● **YOUR GOAL**: Only those lines in the data below from the line containing "Ni 1.285 2.93 9.076" through the line containing "Ni 3.854 3.856 13.363", both included, should be restated word for word.

● **PROVIDED DATA**:

Relaxed surfaces of MnNi4Be3 (P4/mmm)

Miller indices refer to the conventional cell with roughly a = 2.6 Å, c = 11.3 Å. A slab's termination, or an adsorbate's site, needn't be the most stable one. Unless it was free, the lattice is the bulk crystal's, which may come from another functional.

A (104) slab (36 Be, 12 Mn and 48 Ni atoms), relaxed in r2SCAN:
96
Lattice="5.1392 0 0 0 15.395 0 0 0 24.3301" pbc="T T F"
Be 0 2.82 7.248
Be 2.57 2.82 7.248
Ni 1.285 4.667 7.242
Ni 3.854 4.667 7.242
Mn 0 6.887 7.267
Mn 2.57 6.887 7.267
Be 0 14.541 7.345
Be 2.57 14.541 7.345
Ni 1.285 0.987 7.378
Ni 3.854 0.987 7.378
Be 0 10.86 7.518
Be 2.57 10.86 7.518
Ni 1.285 12.709 7.542
Ni 3.854 12.709 7.542
Ni 1.285 9.043 7.695
Ni 3.854 9.043 7.695
Be 0 1.099 9.148
Be 2.57 1.099 9.148
Ni 1.285 2.93 9.076
Ni 3.854 2.93 9.076
Ni 1.285 14.638 9.208
Ni 3.854 14.638 9.208
Mn 0 5.132 9.284
Mn 2.57 5.132 9.284
Be 0 12.811 9.307
Be 2.57 12.811 9.307
Ni 1.285 10.975 9.384
Ni 3.854 10.975 9.384
Ni 1.285 7.298 9.529
Ni 3.854 7.298 9.529
Be 0 9.131 9.464
Be 2.57 9.131 9.464
Ni 1.285 1.201 10.967
Ni 3.854 1.201 10.967
Be 0 14.769 11.039
Be 2.57 14.769 11.039
Ni 1.285 12.919 11.133
Ni 3.854 12.919 11.133
Mn 0 3.396 11.21
Mn 2.57 3.396 11.21
Be 0 11.087 11.197
Be 2.57 11.087 11.197
Be 0 7.403 11.338
Be 2.57 7.403 11.338
Ni 1.285 9.254 11.3
Ni 3.854 9.254 11.3
Ni 1.285 5.581 11.461
Ni 3.854 5.581 11.461
Ni 1.285 14.871 12.869
Ni 3.854 14.871 12.869
Ni 1.285 11.198 13.03
Ni 3.854 11.198 13.03
Be 0 13.048 12.992
Be 2.57 13.048 12.992
Mn 0 1.661 13.12
Mn 2.57 1.661 13.12
Be 0 9.364 13.133
Be 2.57 9.364 13.133
Ni 1.285 7.532 13.197
Ni 3.854 7.532 13.197
Be 0 5.683 13.291
Be 2.57 5.683 13.291
Ni 1.285 3.856 13.363
Ni 3.854 3.856 13.363
Ni 1.285 13.154 14.801
Ni 3.854 13.154 14.801
Ni 1.285 9.476 14.946
Ni 3.854 9.476 14.946
Be 0 11.32 14.866
Be 2.57 11.32 14.866
Be 0 7.64 15.023
Be 2.57 7.64 15.023
Mn 0 15.319 15.046
Mn 2.57 15.319 15.046
Ni 1.285 5.814 15.122
Ni 3.854 5.814 15.122
Be 0 3.957 15.182
Be 2.57 3.957 15.182
Ni 1.285 2.127 15.254
Ni 3.854 2.127 15.254
Ni 1.285 11.409 16.635
Ni 3.854 11.409 16.635
Ni 1.285 7.743 16.788
Ni 3.854 7.743 16.788
Be 0 9.592 16.812
Be 2.57 9.592 16.812
Ni 1.285 4.07 16.952
Ni 3.854 4.07 16.952
Be 0 5.911 16.985
Be 2.57 5.911 16.985
Ni 1.285 0.389 17.088
Ni 3.854 0.389 17.088
Be 0 2.237 17.082
Be 2.57 2.237 17.082
Mn 0 13.565 17.063
Mn 2.57 13.565 17.063

A (110) slab (18 Be, 6 Mn and 24 Ni atoms), relaxed in r2SCAN:
48
Lattice="3.6339 0 0 0 11.4613 0 0 0 23.3648" pbc="T T F"
Mn 0 0 6.981
Be 0 3.162 7.134
Be 0 5.731 7.102
Be 0 8.3 7.134
Ni 1.817 1.874 7.234
Ni 1.817 4.451 7.217
Ni 1.817 7.01 7.217
Ni 1.817 9.587 7.234
Mn 1.817 0 8.889
Ni 0 1.794 8.935
Ni 0 9.667 8.935
Be 1.817 3.125 8.986
Ni 0 4.437 8.979
Be 1.817 5.731 8.983
Ni 0 7.024 8.979
Be 1.817 8.337 8.986
Mn 0 0 10.752
Ni 1.817 1.786 10.768
Be 0 3.08 10.761
Ni 1.817 4.424 10.789
Be 0 5.731 10.774
Ni 1.817 7.037 10.789
Be 0 8.381 10.761
Ni 1.817 9.676 10.768
Mn 1.817 0 12.613
Ni 0 1.786 12.597
Be 1.817 3.08 12.604
Ni 0 4.424 12.576
Be 1.817 5.731 12.591
Ni 0 7.037 12.576
Be 1.817 8.381 12.604
Ni 0 9.676 12.597
Ni 1.817 1.794 14.43
Be 0 3.125 14.379
Ni 1.817 4.437 14.386
Be 0 5.731 14.382
Ni 1.817 7.024 14.386
Be 0 8.337 14.379
Ni 1.817 9.667 14.43
Mn 0 0 14.476
Ni 0 1.874 16.131
Ni 0 4.451 16.148
Ni 0 7.01 16.148
Ni 0 9.587 16.131
Be 1.817 3.162 16.231
Be 1.817 8.3 16.231
Be 1.817 5.731 16.263
Mn 1.817 0 16.384

A (001) slab (6 Be, 2 Mn and 8 Ni atoms), relaxed in r2SCAN with the first 6 atoms held:
16
Lattice="3.6339 0 0 0 3.6339 0 0 0 23.9454" pbc="T T F"
Be 0 0 10.235
Be 1.817 1.817 10.235
Ni 1.817 0 11.566
Ni 0 1.817 11.566
Be 0 0 12.871
Be 1.817 1.817 12.871
Mn 0 0 7.126
Mn 1.817 1.817 7.126
Ni 1.817 0 8.91
Ni 0 1.817 8.91
Ni 1.817 0 14.174
Ni 0 1.817 14.174
Be 0 0 15.534
Be 1.817 1.817 15.534
Ni 1.817 0 16.76
Ni 0 1.817 16.76

A (103) slab (30 Be, 10 Mn and 40 Ni atoms), relaxed in r2SCAN with the first 30 atoms held:
80
Lattice="5.1392 0 0 2.5696 13.8125 0 0 0 24.6031" pbc="T T F"
Mn 2.57 9.51 10.338
Mn 5.139 9.51 10.338
Ni 3.854 7.303 10.402
Ni 6.424 7.303 10.402
Be 2.57 5.508 10.743
Be 5.139 5.508 10.743
Ni 1.285 3.687 11.067
Ni 3.854 3.687 11.067
Be 2.57 1.887 11.404
Be 5.139 1.887 11.404
Ni 1.285 0.087 11.742
Ni 3.854 0.087 11.742
Be 2.57 12.079 12.066
Be 5.139 12.079 12.066
Ni 3.854 10.283 12.407
Ni 6.424 10.283 12.407
Ni 1.285 5.869 12.534
Ni 3.854 5.869 12.534
Mn 2.57 8.076 12.47
Mn 5.139 8.076 12.47
Be 2.57 4.074 12.875
Be 5.139 4.074 12.875
Ni 1.285 2.253 13.199
Ni 3.854 2.253 13.199
Be 2.57 0.453 13.537
Be 5.139 0.453 13.537
Ni 3.854 12.466 13.874
Ni 6.424 12.466 13.874
Be 2.57 10.644 14.198
Be 5.139 10.644 14.198
Be 2.57 4.636 7.268
Be 5.139 4.636 7.268
Ni 1.285 2.945 7.561
Ni 3.854 2.945 7.561
Be 2.57 1.119 7.773
Be 5.139 1.119 7.773
Mn 2.57 11.004 8.088
Mn 5.139 11.004 8.088
Ni 3.854 13.179 8.217
Ni 6.424 13.179 8.217
Ni 3.854 8.821 8.374
Ni 6.424 8.821 8.374
Be 2.57 6.989 8.586
Be 5.139 6.989 8.586
Ni 1.285 5.195 8.912
Ni 3.854 5.195 8.912
Be 2.57 3.354 9.28
Be 5.139 3.354 9.28
Ni 1.285 1.526 9.614
Ni 3.854 1.526 9.614
Be 2.57 13.519 9.949
Be 5.139 13.519 9.949
Ni 3.854 11.705 10.276
Ni 6.424 11.705 10.276
Ni 3.854 8.846 14.527
Ni 6.424 8.846 14.527
Mn 2.57 6.624 14.62
Mn 5.139 6.624 14.62
Ni 1.285 4.433 14.667
Ni 3.854 4.433 14.667
Be 2.57 2.624 15.001
Be 5.139 2.624 15.001
Ni 1.285 0.799 15.308
Ni 3.854 0.799 15.308
Be 2.57 12.777 15.638
Be 5.139 12.777 15.638
Ni 3.854 10.985 16.015
Ni 6.424 10.985 16.015
Be 2.57 9.188 16.315
Be 5.139 9.188 16.315
Ni 3.854 7.349 16.574
Ni 6.424 7.349 16.574
Ni 1.285 2.943 16.738
Ni 3.854 2.943 16.738
Mn 2.57 5.144 16.852
Mn 5.139 5.144 16.852
Be 2.57 1.161 17.109
Be 5.139 1.161 17.109
Ni 3.854 13.163 17.318
Ni 6.424 13.163 17.318

A (102) slab (30 Be, 10 Mn and 40 Ni atoms), relaxed in r2SCAN with the first 28 atoms held:
80
Lattice="5.1392 0 0 0 12.5608 0 0 0 25.8025" pbc="T T F"
Be 0 5.531 11.001
Be 2.57 5.531 11.001
Be 0 12.231 11.189
Be 2.57 12.231 11.189
Ni 1.285 3.791 11.628
Ni 3.854 3.791 11.628
Ni 1.285 10.52 11.829
Ni 3.854 10.52 11.829
Be 0 2.075 12.267
Be 2.57 2.075 12.267
Mn 0 8.355 12.267
Mn 2.57 8.355 12.267
Ni 1.285 6.191 12.704
Ni 3.854 6.191 12.704
Ni 1.285 0.359 12.905
Ni 3.854 0.359 12.905
Be 0 4.48 13.345
Be 2.57 4.48 13.345
Be 0 11.18 13.533
Be 2.57 11.18 13.533
Ni 1.285 2.74 13.973
Ni 3.854 2.74 13.973
Ni 1.285 9.468 14.174
Ni 3.854 9.468 14.174
Be 0 1.024 14.612
Be 2.57 1.024 14.612
Mn 0 7.304 14.612
Mn 2.57 7.304 14.612
Ni 1.285 0.138 7.302
Ni 3.854 0.138 7.302
Mn 0 10.53 7.478
Mn 2.57 10.53 7.478
Be 0 4.095 7.723
Be 2.57 4.095 7.723
Ni 1.285 8.402 8.096
Ni 3.854 8.402 8.096
Ni 1.285 2.453 8.201
Ni 3.854 2.453 8.201
Be 0 6.626 8.618
Be 2.57 6.626 8.618
Be 0 0.743 8.914
Be 2.57 0.743 8.914
Ni 1.285 4.9 9.247
Ni 3.854 4.9 9.247
Ni 1.285 11.558 9.501
Ni 3.854 11.558 9.501
Be 0 3.131 9.877
Be 2.57 3.131 9.877
Mn 0 9.412 9.915
Mn 2.57 9.412 9.915
Ni 1.285 7.232 10.356
Ni 3.854 7.232 10.356
Ni 1.285 1.42 10.592
Ni 3.854 1.42 10.592
Ni 1.285 5.161 15.047
Ni 3.854 5.161 15.047
Ni 1.285 11.866 15.218
Ni 3.854 11.866 15.218
Be 0 3.429 15.676
Be 2.57 3.429 15.676
Be 0 10.149 15.925
Be 2.57 10.149 15.925
Ni 1.285 1.688 16.292
Ni 3.854 1.688 16.292
Ni 1.285 8.385 16.516
Ni 3.854 8.385 16.516
Be 0 12.505 16.906
Be 2.57 12.505 16.906
Mn 0 6.23 17.071
Mn 2.57 6.23 17.071
Ni 1.285 4.049 17.332
Ni 3.854 4.049 17.332
Ni 1.285 10.819 17.624
Ni 3.854 10.819 17.624
Be 0 2.356 18.009
Be 2.57 2.356 18.009
Be 0 9.138 18.047
Be 2.57 9.138 18.047
Ni 1.285 0.601 18.51
Ni 3.854 0.601 18.51

A (111) slab (36 Be, 12 Mn and 48 Ni atoms), relaxed in r2SCAN:
96
Lattice="3.6339 0 0 0 23.2089 0 0 0 25.0474" pbc="T T F"
Mn 1.817 23.087 7.109
Ni 1.817 13.35 7.477
Ni 0 1.516 7.613
Be 1.817 2.771 7.626
Be 0 14.585 7.674
Ni 0 4.01 7.939
Ni 1.817 15.872 7.924
Be 1.817 5.274 7.974
Be 0 17.163 8.061
Ni 0 6.535 8.268
Be 1.817 7.831 8.37
Ni 1.817 18.393 8.393
Be 0 19.687 8.47
Ni 0 9.102 8.63
Mn 1.817 11.042 8.617
Ni 1.817 20.877 8.81
Mn 0 22.563 8.929
Ni 0 12.846 9.082
Ni 1.817 1.162 9.298
Be 1.817 14.179 9.384
Be 0 2.469 9.539
Ni 0 15.526 9.643
Ni 1.817 3.744 9.675
Be 0 5.023 9.854
Be 1.817 16.808 9.892
Ni 1.817 6.31 10.009
Ni 0 18.073 10.124
Be 0 7.625 10.186
Ni 1.817 8.958 10.315
Be 1.817 19.351 10.386
Mn 0 10.751 10.524
Ni 0 20.616 10.572
Mn 1.817 22.36 10.827
Ni 1.817 12.524 10.878
Ni 0 0.889 11.102
Be 0 13.813 11.089
Be 1.817 2.168 11.278
Ni 1.817 15.15 11.381
Ni 0 3.495 11.484
Be 1.817 4.779 11.618
Be 0 16.459 11.648
Ni 0 6.083 11.801
Ni 1.817 17.731 11.918
Be 1.817 7.424 11.951
Ni 0 8.7 12.131
Be 0 19.048 12.152
Mn 1.817 10.463 12.379
Ni 1.817 20.319 12.391
Ni 0 12.217 12.659
Mn 0 22.074 12.671
Ni 1.817 0.627 12.919
Be 1.817 13.488 12.898
Be 0 1.904 13.099
Ni 0 14.805 13.133
Ni 1.817 3.245 13.249
Be 0 4.548 13.432
Be 1.817 16.077 13.402
Ni 1.817 5.833 13.566
Ni 0 17.386 13.669
Be 0 7.159 13.772
Ni 1.817 8.438 13.948
Be 1.817 18.723 13.961
Mn 0 10.176 14.224
Ni 0 20.012 14.172
Ni 1.817 11.92 14.478
Mn 1.817 21.785 14.526
Ni 0 0.37 14.735
Be 0 13.186 14.664
Be 1.817 1.703 14.864
Ni 1.817 14.463 14.926
Ni 0 3.018 15.041
Be 1.817 4.305 15.196
Be 0 15.728 15.158
Ni 0 5.583 15.376
Ni 1.817 17.01 15.408
Be 1.817 6.858 15.511
Be 0 18.358 15.667
Ni 0 8.165 15.752
Ni 1.817 19.69 15.968
Mn 1.817 9.973 16.121
Ni 0 11.659 16.24
Ni 1.817 0.226 16.42
Mn 0 21.494 16.434
Be 1.817 12.849 16.58
Be 0 1.496 16.681
Ni 0 14.143 16.657
Ni 1.817 2.793 16.782
Be 1.817 15.373 16.989
Be 0 4.054 17.077
Ni 1.817 5.317 17.111
Ni 0 16.665 17.127
Be 0 6.556 17.425
Ni 1.817 7.811 17.437
Be 1.817 17.951 17.376
Ni 0 19.186 17.573
Mn 0 9.447 17.942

● **PROBLEM SOLUTION**:
Ni 1.285 2.93 9.076
Ni 3.854 2.93 9.076
Ni 1.285 14.638 9.208
Ni 3.854 14.638 9.208
Mn 0 5.132 9.284
Mn 2.57 5.132 9.284
Be 0 12.811 9.307
Be 2.57 12.811 9.307
Ni 1.285 10.975 9.384
Ni 3.854 10.975 9.384
Ni 1.285 7.298 9.529
Ni 3.854 7.298 9.529
Be 0 9.131 9.464
Be 2.57 9.131 9.464
Ni 1.285 1.201 10.967
Ni 3.854 1.201 10.967
Be 0 14.769 11.039
Be 2.57 14.769 11.039
Ni 1.285 12.919 11.133
Ni 3.854 12.919 11.133
Mn 0 3.396 11.21
Mn 2.57 3.396 11.21
Be 0 11.087 11.197
Be 2.57 11.087 11.197
Be 0 7.403 11.338
Be 2.57 7.403 11.338
Ni 1.285 9.254 11.3
Ni 3.854 9.254 11.3
Ni 1.285 5.581 11.461
Ni 3.854 5.581 11.461
Ni 1.285 14.871 12.869
Ni 3.854 14.871 12.869
Ni 1.285 11.198 13.03
Ni 3.854 11.198 13.03
Be 0 13.048 12.992
Be 2.57 13.048 12.992
Mn 0 1.661 13.12
Mn 2.57 1.661 13.12
Be 0 9.364 13.133
Be 2.57 9.364 13.133
Ni 1.285 7.532 13.197
Ni 3.854 7.532 13.197
Be 0 5.683 13.291
Be 2.57 5.683 13.291
Ni 1.285 3.856 13.363
Ni 3.854 3.856 13.363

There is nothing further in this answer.